*WHAT IS REQUIRED*
Word for word, retype every line of the data.

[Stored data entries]
Estimated by a model fitted to DFT

According to ML-estimated HSE06 hybrid DFT, interstitial vanadium complexed with interstitial Cr in diamond (carbon) (remark: shallow levels aren't counted) has a (0/+) donor level above the valence band of 3.57 eV.
At the estimated HSE06 level, Pd on Si's site next to interstitial O in diamond cubic Si in Fd-3m (remark: shallow levels aren't counted) shows a position of the 0/-1 level above the VBM of 0.94 eV.
At the surrogate HSE06 level, the Se_N substitutional defect immediately neighbouring substitutional Cl on the N site in bulk hexagonal BN (remark: shallow levels aren't counted) shows a transition level for +3/+2 relative to the VBM of 2.6 eV.
At the estimated HSE06 level, one Re atom in place of a host Zn atom directly beside the Ta_Zn substitutional defect in ZnTe in F-43m (remark: shallow levels aren't counted) shows a thermodynamic charge transition level (+2/+1) from the valence band of 0.82 eV.
According to estimated HSE06, a missing aluminum atom beside lithium replacing an aluminum atom in α-Al2O3 (remark: shallow levels aren't counted) has a transition level above valence band (0/-1) of 1.61 eV.
At the estimated HSE06 level, Ag on Be's site next to Sc on Be's site in wurtzite BeO in P63mc (remark: shallow levels aren't counted) shows a -2/-4 ionization level above the VBM of 9.5 eV.
At the ML-HSE06 level, a Si_Zr substitution beside substitutional Sc on the Hf sublattice in HfZrO4 in Pc (an ordered alloy) (remark: shallow levels aren't counted) shows a (-2/-3) level measured from the valence band maximum of 5.23 eV.
According to ML-HSE06, the nearest-neighbour pair of the C-on-O substitution and the Al-on-Sn substitution in rutile SnO2 in P42/mnm (remark: shallow levels aren't counted) has a transition level above valence band (+5/+3) of 1.67 eV.
At the estimated HSE06 level, a nearest-neighbor pair of Nb substituting for Hf and F substituting for O in monoclinic HfO2 in P21/c (remark: shallow levels aren't counted) shows a E(0/-2) − E_VBM of 5.67 eV.
At the ML-predicted HSE06 level, C on O's site next to Si on La's site in hexagonal La2O3 in P-3m1 (remark: shallow levels aren't counted) shows a transition level for +7/+5 relative to the VBM of 2.12 eV.
According to surrogate HSE06, the Cu_i-H_i complex in B1 MgO (remark: shallow levels aren't counted) has a +3/+2 level relative to the VBM of 1.84 eV.
According to ML-predicted hybrid DFT (HSE06), a vanadium dopant on a Si site neighboring a Ti dopant on a Si site in 4H-SiC in P6₃mc, #186 (remark: shallow levels aren't counted) has a transition level above valence band (0/-1) of 1.99 eV.
At the ML-predicted HSE06 hybrid DFT level, a defect pair of a native zinc interstitial and a vanadium interstitial defect in zinc oxide (remark: shallow levels aren't counted) shows a (3+/2+) triple donor level above the valence band of 2.08 eV.
According to ML-estimated HSE06, P on the Zr sublattice next to a vacancy on the Zr sublattice in monoclinic ZrO2 (remark: shallow levels aren't counted) has a 0/-3 thermodynamic level (from VBM) of 1.73 eV.
At the surrogate HSE06 level, a complex of interstitial F and an extra, interstitial N atom in fluorite CaF2 (remark: shallow levels aren't counted) shows a transition level above valence band (-1/-2) of 4.95 eV.
At the ML-estimated HSE06 level, a complex of Sc replacing a W atom and the W vacancy in bulk 2H-WS2 (remark: shallow levels aren't counted) shows a -2/-3 thermodynamic level (from VBM) of 1.07 eV.
At the ML-predicted HSE06 level, one Mg atom in place of a host Si atom immediately neighbouring a single Y atom replacing Si in alpha-quartz SiO2 (remark: shallow levels aren't counted) shows a ε(-1/-2) − E_V of 4.31 eV.
At the ML-estimated HSE06 level, the Hf-on-Si substitution in the first coordination shell of the Ba-on-Si substitution in HfSiO4 in I41/amd (remark: shallow levels aren't counted) shows a -1/-2 level, VBM-referenced of 2.75 eV.
At the ML-predicted HSE06 level, a nearest-neighbor pair of lithium in place of one indium atom and beryllium in place of one gallium atom in crystalline InGaZnO4, with Ga and Zn ordered in rows (remark: shallow levels aren't counted) shows a -1/-2 charge-state transition energy above the VBM of 1.28 eV.
At the estimated HSE06 level, a complex of a Mn atom occupying an In site and Mo on the In site in bixbyite In2O3 in Ia-3 (remark: shallow levels aren't counted) shows a transition level above valence band (+4/+3) of 0.37 eV.
At the ML-estimated HSE06 level, the Al_Si-V_Ge complex in zinc-blende SiGe in F-43m (an ordered alloy) (remark: shallow levels aren't counted) shows a transition level above valence band (0/-1) of 0.15 eV.
According to surrogate HSE06, the N_i defect next to the Ca_Ga substitutional defect in wurtzite GaN (remark: shallow levels aren't counted) has an energy of the 0/-1 transition above the valence band top of 2.48 eV.
At the ML-HSE06 level, a nearest-neighbor pair of Li on the Ge site and B replacing a Ge atom in alpha-quartz GeO2 in P3121 (remark: shallow levels aren't counted) shows a location of ε(-3/-4) above the valence band edge of 4.54 eV.
According to surrogate HSE06, one Cl atom in place of a host Ge atom with Be at a site normally held by Ge as its nearest neighbour in diamond-cubic Ge in Fd-3m (remark: shallow levels aren't counted) has a 0/-1 charge-state transition energy above the VBM of 0.66 eV.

*COMPLETED EXERCISE*
Estimated by a model fitted to DFT

According to ML-estimated HSE06 hybrid DFT, interstitial vanadium complexed with interstitial Cr in diamond (carbon) (remark: shallow levels aren't counted) has a (0/+) donor level above the valence band of 3.57 eV.
At the estimated HSE06 level, Pd on Si's site next to interstitial O in diamond cubic Si in Fd-3m (remark: shallow levels aren't counted) shows a position of the 0/-1 level above the VBM of 0.94 eV.
At the surrogate HSE06 level, the Se_N substitutional defect immediately neighbouring substitutional Cl on the N site in bulk hexagonal BN (remark: shallow levels aren't counted) shows a transition level for +3/+2 relative to the VBM of 2.6 eV.
At the estimated HSE06 level, one Re atom in place of a host Zn atom directly beside the Ta_Zn substitutional defect in ZnTe in F-43m (remark: shallow levels aren't counted) shows a thermodynamic charge transition level (+2/+1) from the valence band of 0.82 eV.
According to estimated HSE06, a missing aluminum atom beside lithium replacing an aluminum atom in α-Al2O3 (remark: shallow levels aren't counted) has a transition level above valence band (0/-1) of 1.61 eV.
At the estimated HSE06 level, Ag on Be's site next to Sc on Be's site in wurtzite BeO in P63mc (remark: shallow levels aren't counted) shows a -2/-4 ionization level above the VBM of 9.5 eV.
At the ML-HSE06 level, a Si_Zr substitution beside substitutional Sc on the Hf sublattice in HfZrO4 in Pc (an ordered alloy) (remark: shallow levels aren't counted) shows a (-2/-3) level measured from the valence band maximum of 5.23 eV.
According to ML-HSE06, the nearest-neighbour pair of the C-on-O substitution and the Al-on-Sn substitution in rutile SnO2 in P42/mnm (remark: shallow levels aren't counted) has a transition level above valence band (+5/+3) of 1.67 eV.
At the estimated HSE06 level, a nearest-neighbor pair of Nb substituting for Hf and F substituting for O in monoclinic HfO2 in P21/c (remark: shallow levels aren't counted) shows a E(0/-2) − E_VBM of 5.67 eV.
At the ML-predicted HSE06 level, C on O's site next to Si on La's site in hexagonal La2O3 in P-3m1 (remark: shallow levels aren't counted) shows a transition level for +7/+5 relative to the VBM of 2.12 eV.
According to surrogate HSE06, the Cu_i-H_i complex in B1 MgO (remark: shallow levels aren't counted) has a +3/+2 level relative to the VBM of 1.84 eV.
According to ML-predicted hybrid DFT (HSE06), a vanadium dopant on a Si site neighboring a Ti dopant on a Si site in 4H-SiC in P6₃mc, #186 (remark: shallow levels aren't counted) has a transition level above valence band (0/-1) of 1.99 eV.
At the ML-predicted HSE06 hybrid DFT level, a defect pair of a native zinc interstitial and a vanadium interstitial defect in zinc oxide (remark: shallow levels aren't counted) shows a (3+/2+) triple donor level above the valence band of 2.08 eV.
According to ML-estimated HSE06, P on the Zr sublattice next to a vacancy on the Zr sublattice in monoclinic ZrO2 (remark: shallow levels aren't counted) has a 0/-3 thermodynamic level (from VBM) of 1.73 eV.
At the surrogate HSE06 level, a complex of interstitial F and an extra, interstitial N atom in fluorite CaF2 (remark: shallow levels aren't counted) shows a transition level above valence band (-1/-2) of 4.95 eV.
At the ML-estimated HSE06 level, a complex of Sc replacing a W atom and the W vacancy in bulk 2H-WS2 (remark: shallow levels aren't counted) shows a -2/-3 thermodynamic level (from VBM) of 1.07 eV.
At the ML-predicted HSE06 level, one Mg atom in place of a host Si atom immediately neighbouring a single Y atom replacing Si in alpha-quartz SiO2 (remark: shallow levels aren't counted) shows a ε(-1/-2) − E_V of 4.31 eV.
At the ML-estimated HSE06 level, the Hf-on-Si substitution in the first coordination shell of the Ba-on-Si substitution in HfSiO4 in I41/amd (remark: shallow levels aren't counted) shows a -1/-2 level, VBM-referenced of 2.75 eV.
At the ML-predicted HSE06 level, a nearest-neighbor pair of lithium in place of one indium atom and beryllium in place of one gallium atom in crystalline InGaZnO4, with Ga and Zn ordered in rows (remark: shallow levels aren't counted) shows a -1/-2 charge-state transition energy above the VBM of 1.28 eV.
At the estimated HSE06 level, a complex of a Mn atom occupying an In site and Mo on the In site in bixbyite In2O3 in Ia-3 (remark: shallow levels aren't counted) shows a transition level above valence band (+4/+3) of 0.37 eV.
At the ML-estimated HSE06 level, the Al_Si-V_Ge complex in zinc-blende SiGe in F-43m (an ordered alloy) (remark: shallow levels aren't counted) shows a transition level above valence band (0/-1) of 0.15 eV.
According to surrogate HSE06, the N_i defect next to the Ca_Ga substitutional defect in wurtzite GaN (remark: shallow levels aren't counted) has an energy of the 0/-1 transition above the valence band top of 2.48 eV.
At the ML-HSE06 level, a nearest-neighbor pair of Li on the Ge site and B replacing a Ge atom in alpha-quartz GeO2 in P3121 (remark: shallow levels aren't counted) shows a location of ε(-3/-4) above the valence band edge of 4.54 eV.
According to surrogate HSE06, one Cl atom in place of a host Ge atom with Be at a site normally held by Ge as its nearest neighbour in diamond-cubic Ge in Fd-3m (remark: shallow levels aren't counted) has a 0/-1 charge-state transition energy above the VBM of 0.66 eV.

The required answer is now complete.